→ **Your instructions**
In the records below, find the line that contains "Compound, Case, Method, Remark, Result" and the line that contains "amorphous Al2O3 with". Set down exactly those lines and every line between them, and nothing more.

Stored items:
Calculated properties

Compound, Case, Method, Remark, Result
amorphous SiO2 with 4.1 OH/nm², "reaction [C11H19O2]* + Ru(tmm)(CO)3 → [C11H19O2]Ru(tmm)(CO)2* + CO (Ru(tmm)(CO)3 = tricarbonyl(trimethylenemethane)ruthenium) at a full inhibitor layer of 2,2,6,6-tetramethyl-3,5-heptanedione (enol) (bound by Hthd + OH* → C11H19O2* + H2O; 1.4 per nm²), less one molecule per cell,, 1.45 nm² cell, gas at 10 Pa", transition-state theory on optB88-vdW//r2SCAN+rVV10, "not checked against measurements; from a constrained structure, not a true saddle; one patch of a glass that a learned potential made; the slab has a lower form; with estimated vibrations", log10 of the rate constant of the reaction from the adsorbed state in s⁻¹ (250 °C) -28.0
amorphous Al2O3 with 7.2 OH/nm², "reaction [C2H3O2]* + WF6 → F* + [C2H3O2]WF5* at a full inhibitor layer of acetic acid (bound by AcOH + OH* → C2H3O2* + H2O; 5.4 per nm²), less one molecule per cell,, 1.11 nm² cell, gas at 10 Pa", transition-state theory on ωB97M-V//r2SCAN+rVV10, not checked against measurements; one patch of a glass that a learned potential made; the reference layer relaxed to a lower form; the slab has a lower form; with estimated vibrations, log10 of the rate constant of the reaction from the adsorbed state in s⁻¹ (400 °C) 5.7
amorphous Si3N4 with 4.3 NH2 and 4.3 NH per nm², "reaction N-H* + Hf(NMe2)4 → N-Hf(NMe2)3* + HNMe2 (Hf(NMe2)4 = tetrakis(dimethylamido)hafnium) at a full inhibitor layer of benzotriazole (bound by benzotriazole + NH2* → C6H4N3* + NH3; 3.4 per nm²), 1.16 nm² cell, gas at 10 Pa", transition-state theory on HSE06-D3(BJ)//r2SCAN+rVV10, "not checked against measurements; from a constrained structure, not a true saddle; its edge-sharing tetrahedra may be unusually reactive; one patch of a glass that a learned potential made; the slab has a lower form; with estimated vibrations", log10 of the rate constant of the reaction from the adsorbed state in s⁻¹ (250 °C) -33.0
amorphous HfO2 with 6.7 OH per nm², "reaction Ru(tmm)(CO)3 → Ru(tmm)(CO)2* + CO (Ru(tmm)(CO)3 = tricarbonyl(trimethylenemethane)ruthenium) at a full inhibitor layer of acetic acid (bound by AcOH + OH* → C2H3O2* + H2O; 6.7 per nm²), less one molecule per cell,, 1.19 nm² cell, gas at 10 Pa", transition-state theory on optB88-vdW//r2SCAN+rVV10, "not checked against measurements; a surface atom is drawn up, over an unknown barrier; from a constrained structure, not a true saddle; one patch of a glass that a learned potential made; with estimated vibrations", log10 of the rate constant of the reaction from the adsorbed state in s⁻¹ (250 °C) -31.1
First-principles data

AuInSb [F-43m, cubic], neutral In_Au, 48-atom cell, chemical potentials of the pure elements
functional: PBEsol
E_f: 0.76 eV

C3Ti5V [Cmmm, orthorhombic], neutral Vac_V, 36-atom cell, chemical potentials of the pure elements
functional: PBEsol
E_f: 4.95 eV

→ **Result of the exercise**
Compound, Case, Method, Remark, Result
amorphous SiO2 with 4.1 OH/nm², "reaction [C11H19O2]* + Ru(tmm)(CO)3 → [C11H19O2]Ru(tmm)(CO)2* + CO (Ru(tmm)(CO)3 = tricarbonyl(trimethylenemethane)ruthenium) at a full inhibitor layer of 2,2,6,6-tetramethyl-3,5-heptanedione (enol) (bound by Hthd + OH* → C11H19O2* + H2O; 1.4 per nm²), less one molecule per cell,, 1.45 nm² cell, gas at 10 Pa", transition-state theory on optB88-vdW//r2SCAN+rVV10, "not checked against measurements; from a constrained structure, not a true saddle; one patch of a glass that a learned potential made; the slab has a lower form; with estimated vibrations", log10 of the rate constant of the reaction from the adsorbed state in s⁻¹ (250 °C) -28.0
amorphous Al2O3 with 7.2 OH/nm², "reaction [C2H3O2]* + WF6 → F* + [C2H3O2]WF5* at a full inhibitor layer of acetic acid (bound by AcOH + OH* → C2H3O2* + H2O; 5.4 per nm²), less one molecule per cell,, 1.11 nm² cell, gas at 10 Pa", transition-state theory on ωB97M-V//r2SCAN+rVV10, not checked against measurements; one patch of a glass that a learned potential made; the reference layer relaxed to a lower form; the slab has a lower form; with estimated vibrations, log10 of the rate constant of the reaction from the adsorbed state in s⁻¹ (400 °C) 5.7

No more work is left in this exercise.